AIM OF THE EXERCISE: Retype the whole listing below, character for character.

(Beginning of RECORDS SHOWN)

Computed values

## CdZnSSe in P-4m2, Cu substituting for Zn (next to 4 S), 1 in 8
r2SCAN results
a-axis lattice constant: 4.077 Å
length of lattice vector c: 11.48 Å
average distance from the dopant site to its 4 nearest neighbors: 2.328 Å
relative change in volume per atom: -0.562 %

## L12 YTl3
r2SCAN results
density of states within about 0.4 eV of the Fermi energy: 0.449 states/eV per atom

(End of RECORDS SHOWN)

FINAL ANSWER:
Computed values

## CdZnSSe in P-4m2, Cu substituting for Zn (next to 4 S), 1 in 8
r2SCAN results
a-axis lattice constant: 4.077 Å
length of lattice vector c: 11.48 Å
average distance from the dopant site to its 4 nearest neighbors: 2.328 Å
relative change in volume per atom: -0.562 %

## L12 YTl3
r2SCAN results
density of states within about 0.4 eV of the Fermi energy: 0.449 states/eV per atom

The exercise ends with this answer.